> [REQUIREMENT]:
Return, word for word, the lines of the listing below from the one with "Simulation summary" through the one with "(0001) plane, other", and no other lines.

> [STUDY MATERIAL]:
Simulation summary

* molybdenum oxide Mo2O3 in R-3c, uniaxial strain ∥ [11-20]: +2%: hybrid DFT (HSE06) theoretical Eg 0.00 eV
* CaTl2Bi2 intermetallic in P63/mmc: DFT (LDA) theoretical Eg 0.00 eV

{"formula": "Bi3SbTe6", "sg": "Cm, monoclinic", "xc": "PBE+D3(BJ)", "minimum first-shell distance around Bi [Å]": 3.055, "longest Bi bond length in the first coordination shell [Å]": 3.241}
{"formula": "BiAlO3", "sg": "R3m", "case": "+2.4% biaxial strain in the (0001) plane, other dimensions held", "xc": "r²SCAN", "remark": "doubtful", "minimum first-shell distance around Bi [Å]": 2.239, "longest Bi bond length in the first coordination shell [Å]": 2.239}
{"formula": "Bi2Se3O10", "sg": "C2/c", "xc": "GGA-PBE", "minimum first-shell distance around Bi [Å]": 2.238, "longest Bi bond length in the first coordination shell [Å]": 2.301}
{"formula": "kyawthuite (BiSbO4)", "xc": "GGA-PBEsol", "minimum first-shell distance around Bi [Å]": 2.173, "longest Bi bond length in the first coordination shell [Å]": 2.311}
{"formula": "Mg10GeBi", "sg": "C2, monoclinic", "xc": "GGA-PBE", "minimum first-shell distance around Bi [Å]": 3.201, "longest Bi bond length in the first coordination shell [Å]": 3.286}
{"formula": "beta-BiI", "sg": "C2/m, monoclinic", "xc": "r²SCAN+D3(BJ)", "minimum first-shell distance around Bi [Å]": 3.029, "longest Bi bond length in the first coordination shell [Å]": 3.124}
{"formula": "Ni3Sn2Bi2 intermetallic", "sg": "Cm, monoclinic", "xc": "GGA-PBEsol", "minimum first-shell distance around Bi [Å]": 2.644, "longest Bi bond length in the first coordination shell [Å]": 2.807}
---
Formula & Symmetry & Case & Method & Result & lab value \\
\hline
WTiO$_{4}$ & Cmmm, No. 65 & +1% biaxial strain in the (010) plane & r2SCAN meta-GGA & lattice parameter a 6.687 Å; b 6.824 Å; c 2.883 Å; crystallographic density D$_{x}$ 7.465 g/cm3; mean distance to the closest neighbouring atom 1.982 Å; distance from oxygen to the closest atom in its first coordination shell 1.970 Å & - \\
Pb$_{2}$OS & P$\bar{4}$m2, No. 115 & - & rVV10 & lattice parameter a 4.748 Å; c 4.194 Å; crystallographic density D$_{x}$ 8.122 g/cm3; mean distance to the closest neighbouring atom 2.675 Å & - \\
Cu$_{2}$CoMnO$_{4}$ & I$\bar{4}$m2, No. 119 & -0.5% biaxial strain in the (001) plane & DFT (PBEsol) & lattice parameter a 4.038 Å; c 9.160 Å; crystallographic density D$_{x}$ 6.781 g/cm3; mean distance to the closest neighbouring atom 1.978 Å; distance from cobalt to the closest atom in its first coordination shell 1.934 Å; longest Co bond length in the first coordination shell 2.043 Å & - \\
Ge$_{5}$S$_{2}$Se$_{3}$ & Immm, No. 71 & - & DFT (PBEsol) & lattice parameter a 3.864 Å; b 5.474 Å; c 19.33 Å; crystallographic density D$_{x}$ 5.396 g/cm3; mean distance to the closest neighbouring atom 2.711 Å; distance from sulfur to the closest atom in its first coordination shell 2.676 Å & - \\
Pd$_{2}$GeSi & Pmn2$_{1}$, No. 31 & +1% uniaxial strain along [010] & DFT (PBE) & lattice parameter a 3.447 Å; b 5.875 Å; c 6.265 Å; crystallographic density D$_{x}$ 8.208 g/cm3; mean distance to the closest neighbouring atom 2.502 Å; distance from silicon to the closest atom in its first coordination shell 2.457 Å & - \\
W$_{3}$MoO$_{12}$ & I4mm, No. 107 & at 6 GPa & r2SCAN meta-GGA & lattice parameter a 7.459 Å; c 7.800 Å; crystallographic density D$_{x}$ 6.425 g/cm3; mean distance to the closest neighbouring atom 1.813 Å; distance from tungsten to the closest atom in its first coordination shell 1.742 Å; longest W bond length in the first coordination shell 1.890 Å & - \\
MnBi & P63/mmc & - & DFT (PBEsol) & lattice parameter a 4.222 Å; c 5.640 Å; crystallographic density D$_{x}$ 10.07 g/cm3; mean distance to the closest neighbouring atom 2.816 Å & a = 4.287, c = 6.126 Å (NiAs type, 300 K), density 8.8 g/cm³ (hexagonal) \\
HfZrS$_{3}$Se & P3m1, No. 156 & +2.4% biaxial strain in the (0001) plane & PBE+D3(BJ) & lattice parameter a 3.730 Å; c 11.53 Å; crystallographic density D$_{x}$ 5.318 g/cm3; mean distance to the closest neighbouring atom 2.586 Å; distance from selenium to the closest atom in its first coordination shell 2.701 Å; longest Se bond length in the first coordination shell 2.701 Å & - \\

> [THE ANSWER]:
Simulation summary

* molybdenum oxide Mo2O3 in R-3c, uniaxial strain ∥ [11-20]: +2%: hybrid DFT (HSE06) theoretical Eg 0.00 eV
* CaTl2Bi2 intermetallic in P63/mmc: DFT (LDA) theoretical Eg 0.00 eV

{"formula": "Bi3SbTe6", "sg": "Cm, monoclinic", "xc": "PBE+D3(BJ)", "minimum first-shell distance around Bi [Å]": 3.055, "longest Bi bond length in the first coordination shell [Å]": 3.241}
{"formula": "BiAlO3", "sg": "R3m", "case": "+2.4% biaxial strain in the (0001) plane, other dimensions held", "xc": "r²SCAN", "remark": "doubtful", "minimum first-shell distance around Bi [Å]": 2.239, "longest Bi bond length in the first coordination shell [Å]": 2.239}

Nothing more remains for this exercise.